#### [Task instructions]
Word for word, transcribe the data below from the line with "10⁻¹⁶ Ω m² |" to the line with "ω_max(Γ) 161 cm-1 |", keeping both of those lines.

[Data extracts — start]

Computed values

Task: estimate the HISS result for the Vac_{Sc}^{×} defect in OSc3Zr in Pm-3m (40-atom supercell).
Answer: D(E) averaged from about 0.4 eV below to about 0.4 eV above E_F 1.048 states/eV per atom

Task: estimate the OFR2 result for the Rh_{Zr}^{×} defect in Al5RhZr in P4/mmm (28-atom supercell).
Answer: D(E) averaged from about 0.4 eV below to about 0.4 eV above E_F 0.306 states/eV per atom

Q: What does HISS give for HfSb in P2_13?
A: The D(E) averaged from about 0.4 eV below to about 0.4 eV above E_F is 0.311 states/eV per atom.

Q: What does hybrid DFT (HSE06) give for a neutral Pd-on-As antisite in BaLaPd2As2 in P-3m1 (24-atom cell)?
A: The D(E) averaged from about 0.4 eV below to about 0.4 eV above E_F is 0.305 states/eV per atom.

Q: What does DFT-LDA give for the P_{C} defect (site 6 of 6) in C3GeSi in Cm (1 out of 18)?
A: The D(E) averaged from about 0.4 eV below to about 0.4 eV above E_F is 0.133 states/eV per atom.

Task: estimate the r²SCAN+SOC result for a neutral Al vacancy (5-fold site) in CaPtPdAl2 in P4/nmm (30-atom cell).
Answer: D(E) averaged from about 0.4 eV below to about 0.4 eV above E_F 0.417 states/eV per atom

Q: What does BEEF-vdW give for the Ti_{Al}^{×} defect in Al3CuTi2 in P6_3/mmc (36-atom supercell)?
A: The D(E) averaged from about 0.4 eV below to about 0.4 eV above E_F is 0.798 states/eV per atom, the near-E_F spin polarization is -11.65 %, the total spin magnetic moment of the cell is 6.742 μB and the maximum site-projected spin moment is 0.481 μB.

Q: What does hybrid DFT (HSE06) give for the Vac_{Zr}^{×} defect in CoScSi2Zr in C2/m (30-atom supercell)?
A: The D(E) averaged from about 0.4 eV below to about 0.4 eV above E_F is 0.355 states/eV per atom.

Q: What does DFT-LDA give for Pb substituting for In (12-fold site) in Rh5In6 in Immm (16.7% Pb)?
A: The D(E) averaged from about 0.4 eV below to about 0.4 eV above E_F is 0.509 states/eV per atom.

Q: What does DFT (r2SCAN) give for P substituting for Te in Zr3Te in P4/mmm (1 in 8)?
A: The D(E) averaged from about 0.4 eV below to about 0.4 eV above E_F is 0.832 states/eV per atom.

Q: What does DFT (r2SCAN) give for the Vac_{Ni}^{×} defect in NNi2W3 in P4_132 (24-atom supercell)?
A: The D(E) averaged from about 0.4 eV below to about 0.4 eV above E_F is 0.564 states/eV per atom.

Task: estimate the optB88-vdW result for the O_{i}^{×} defect in La3Ru2Zn9 in C2/m (28-atom supercell).
Answer: D(E) averaged from about 0.4 eV below to about 0.4 eV above E_F 0.584 states/eV per atom

Task: estimate the AM05 result for Ni2B in I4/mcm.
Answer: D(E) averaged from about 0.4 eV below to about 0.4 eV above E_F 0.651 states/eV per atom

Q: What does mBEEF give for In3O2Y9 in P-3m1?
A: The D(E) averaged from about 0.4 eV below to about 0.4 eV above E_F is 0.797 states/eV per atom.

Q: What does BEEF-vdW give for the Vac_{Ru}^{×} defect in Mo2NiRuSi2 in R3m (24-atom supercell)?
A: The D(E) averaged from about 0.4 eV below to about 0.4 eV above E_F is 0.772 states/eV per atom, the total spin magnetic moment of the cell is 0.001 μB and the maximum site-projected spin moment is 0.000 μB.

Task: estimate the optB88-vdW result for Sn substituting for Al (site 1 of 3) in RuCu4Al10 in I4/mmm (1 in 20).
Answer: D(E) averaged from about 0.4 eV below to about 0.4 eV above E_F 0.366 states/eV per atom

Task: estimate the DFT (r2SCAN) result for the Sn_{In} defect in In2MgSr8 in Immm (1 out of 6).
Answer: D(E) averaged from about 0.4 eV below to about 0.4 eV above E_F 0.789 states/eV per atom

Q: What does WC give for NbRh3 in Pm-3m?
A: The D(E) averaged from about 0.4 eV below to about 0.4 eV above E_F is 0.618 states/eV per atom.

Q: What does DFT (r2SCAN) give for the Pd_{Sc}^{×} defect (14-fold site) in Au2GaPdSc4 in R-3m (32-atom supercell)?
A: The D(E) averaged from about 0.4 eV below to about 0.4 eV above E_F is 0.589 states/eV per atom.

Q: What does DFT (PBEsol) give for InPt6Sc in P4/mmm?
A: The D(E) averaged from about 0.4 eV below to about 0.4 eV above E_F is 0.591 states/eV per atom.

Task: estimate the DFT-LDA result for C3SiTiW in P3m1.
Answer: D(E) averaged from about 0.4 eV below to about 0.4 eV above E_F 0.392 states/eV per atom

Task: estimate the hybrid DFT (HSE06) result for the Li_{Mg} defect (13-fold site) in CuInMg4 in C2/c (1 out of 16).
Answer: D(E) averaged from about 0.4 eV below to about 0.4 eV above E_F 0.304 states/eV per atom

Task: estimate the DFT (r2SCAN) result for the Vac_{Cu}^{×} defect (next to 2 Au and 10 Cu) in AuCu5 in P-62m (36-atom supercell).
Answer: D(E) averaged from about 0.4 eV below to about 0.4 eV above E_F 0.289 states/eV per atom

Q: What does DFT (PBEsol) give for the Vac_{Pd}^{×} defect (11-fold site) in AsCoPd5 in P4/mmm (28-atom supercell)?
A: The D(E) averaged from about 0.4 eV below to about 0.4 eV above E_F is 0.839 states/eV per atom, the total spin magnetic moment of the cell is 0.060 μB and the maximum site-projected spin moment is 2.235 μB.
Simulation summary

| Crystal | Space group | Case | experimental value | Method | Remark | Result |
|---|---|---|---|---|---|---|
| In3AlP3As | Cm, No. 8 | - | - | GGA-PBEsol | - | computed minimum direct band gap 0.714 eV |
| YbNi2Si2 | I4/mmm, No. 139 | - | - | GGA-PBEsol | - | lowest optical phonon frequency at Γ (imaginary shown as negative) 132.1 cm-1 |
| RuGe2 | C2/m, No. 12 | +1% [100] uniaxial strain, lateral dimensions fixed | - | GGA-PBEsol | - | DOS near EF (about ±0.2 eV) 0.217 states/eV per atom; strain energy Es 1.572 meV per atom; uniaxial stress (tension positive) 3.342 GPa |
| BeHg3S2Se2 | Fmm2 | +1% biaxial strain in the (001) plane | - | HSE | - | first-shell Be bond distance (max.) 2.283 Å; strain along the (001) plane normal -1.301 % |
| La2W2O9 | P-1, No. 2 | - | - | r2SCANh | - | computed minimum direct band gap 4.266 eV |
| AuZn2 | C2/m, No. 12 | - | - | HSE | - | DOS near EF (about ±0.4 eV) 0.214 states/eV per atom |
| MgLi2SnSe3Te | Cm | - | - | HSE | - | mean atomic volume 27.2 Å3/atom |
| rock salt CdS | Fm-3m, No. 225 | -0.5% biaxial strain parallel to (110) | - | r²SCAN | - | strain energy Es 0.456 meV per atom; average in-plane stress (σxx + σyy)/2 (tensile > 0) -0.720 GPa |
| V5RhAl2 | P-4m2 | - | - | r²SCAN | - | volumetric mass density 6.330 g/cm3; average nearest-neighbour interatomic distance 2.425 Å; length of lattice vector a 4.732 Å; c 4.822 Å; average nearest-neighbor distance at the 12-coordinate Al site 2.662 Å |
| Y3PdCu2 | P4/mmm, No. 123 | - | - | r²SCAN | - | ρλ figure of merit for c-axis transport 14.64 10⁻¹⁶ Ω m² |
| V3Ge2Sn | P3m1, No. 156 | - | - | r²SCAN | doubtful | DOS near EF (about ±0.4 eV) 0.658 states/eV per atom; near-EF spin polarization 30.28 %; maximum spin magnetic moment on a single atom 2.916 μB |
| MnPb2 | I4/mcm, No. 140 | +4.5% shear, axes [110] and [001] | - | r²SCAN | - | net magnetization 0.00 Bohr magnetons per atom |
| BaCo2Ge2 | I4/mmm, No. 139 | - | - | GGA-PBEsol | - | mean atomic volume 18.8 Å3/atom |
| Zn2SnGeN4 | I-4 | - | - | GGA-PBEsol | - | lowest optical phonon frequency at Γ (imaginary shown as negative) 150.1 cm-1 |
| Pb3Se4 | C2/m | on the lattice of Sn3Se4 | - | PET-OMAD-S (machine-learned potential) | without LO-TO splitting | ω_max(Γ) 161 cm-1 |
| Cd2Ga2O5 | R3m, No. 160 | - | - | HSE | - | computed minimum direct band gap 1.413 eV; hole conductivity effective mass (directional harmonic mean) 1.850 m0 |
| InGaAlP3 | C2221, No. 20 | - | - | PET-OMAD-S+D3(BJ) (machine-learned potential) | - | shear modulus (VRH average) 36.82 GPa; VRH Young's modulus 95.75 GPa; Poisson's ratio (Voigt–Reuss–Hill average) 0.300; estimated Vickers hardness (empirical correlation) 5.559 GPa; longitudinal sound velocity vl (polycrystalline) 5.704 km s⁻¹; polycrystalline shear wave velocity 3.047 km s⁻¹ |
| Rb2Ag2HfS4 | C222, No. 21 | - | - | r²SCAN | - | electron effective mass 0.39 m0 |
| FeP4 | C2221, No. 20 | - | - | LAK | - | formation enthalpy -0.12 eV/atom |
| AgCuZn2 | P4/mmm, No. 123 | - | - | GGA-PBEsol | - | lowest optical phonon frequency at Γ (imaginary shown as negative) 106.7 cm-1 |
| NaLi2Nb3O6 | Cm, No. 8 | - | - | GGA-PBEsol | - | mean atomic volume 10.1 Å3/atom |
| Na2Li2ZrO4 | C2/m, No. 12 | - | - | MACE-MPA-0 (machine-learned potential) | - | shear modulus (VRH average) 36.32 GPa; VRH Young's modulus 90.94 GPa; Poisson's ratio (Voigt–Reuss–Hill average) 0.252; longitudinal sound velocity vl (polycrystalline) 5.902 km s⁻¹; polycrystalline shear wave velocity 3.398 km s⁻¹; Debye characteristic temperature from elastic data 482.6 K |
| MoGaO3 | P21/m | - | - | HSE | not the ground state | mean atomic volume 12.7 Å3/atom |
| PdNiSi | P4/nmm, No. 129 | - | - | PET-OMat-S (machine-learned potential) | - | formation enthalpy -0.66 eV/atom |
| Rh2CuAl5 | Pm | - | - | GGA-PBEsol | - | bulk resistivity at room temperature 15.1 μΩ-cm |
| AlB2-type MgB2 | P6/mmm, No. 191 | - | formation enthalpy = -13.3 kcal/mol, or -0.192 eV/atom (298 K) | HSE | doubtful: it includes the strain energy of another functional's geometry | formation enthalpy -0.12 eV/atom |
| Sc4AlC2Sb | P-6m2 | - | - | MACE-MPA-0 (machine-learned potential) | - | elastic tensor component C44 40.37 GPa; Poisson's ratio (Voigt–Reuss–Hill average) 0.249; longitudinal sound velocity vl (polycrystalline) 5.836 km s⁻¹; polycrystalline shear wave velocity 3.373 km s⁻¹; Debye characteristic temperature from elastic data 426.3 K |
| RhAsS | P213 | - | - | r2SCAN+rVV10 | doubtful: it includes the strain energy of another functional's geometry | formation enthalpy -0.79 eV/atom |
| SrAl2PtPb | I4mm, No. 107 | - | - | GGA-PBEsol | - | mean atomic volume 22.6 Å3/atom |
| HfZrMo2N4 | P2/m, No. 10 | - | - | PET-MAD-S 1.6 (machine-learned potential) | - | lowest optical phonon frequency at Γ (imaginary shown as negative) 19.69 cm-1 |
| AgTi4 | I4/mmm, No. 139 | +1.5% shear, axes [100] and [001] | - | PET-OMat-S (machine-learned potential) | - | strain energy Es 0.764 meV per atom; τ_shear 0.944 GPa |
| LaWO4 | Cmmm, No. 65 | - | - | HSE | - | mean atomic volume 14.3 Å3/atom |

[Data extracts — finish]

#### [The answer]
| Y3PdCu2 | P4/mmm, No. 123 | - | - | r²SCAN | - | ρλ figure of merit for c-axis transport 14.64 10⁻¹⁶ Ω m² |
| V3Ge2Sn | P3m1, No. 156 | - | - | r²SCAN | doubtful | DOS near EF (about ±0.4 eV) 0.658 states/eV per atom; near-EF spin polarization 30.28 %; maximum spin magnetic moment on a single atom 2.916 μB |
| MnPb2 | I4/mcm, No. 140 | +4.5% shear, axes [110] and [001] | - | r²SCAN | - | net magnetization 0.00 Bohr magnetons per atom |
| BaCo2Ge2 | I4/mmm, No. 139 | - | - | GGA-PBEsol | - | mean atomic volume 18.8 Å3/atom |
| Zn2SnGeN4 | I-4 | - | - | GGA-PBEsol | - | lowest optical phonon frequency at Γ (imaginary shown as negative) 150.1 cm-1 |
| Pb3Se4 | C2/m | on the lattice of Sn3Se4 | - | PET-OMAD-S (machine-learned potential) | without LO-TO splitting | ω_max(Γ) 161 cm-1 |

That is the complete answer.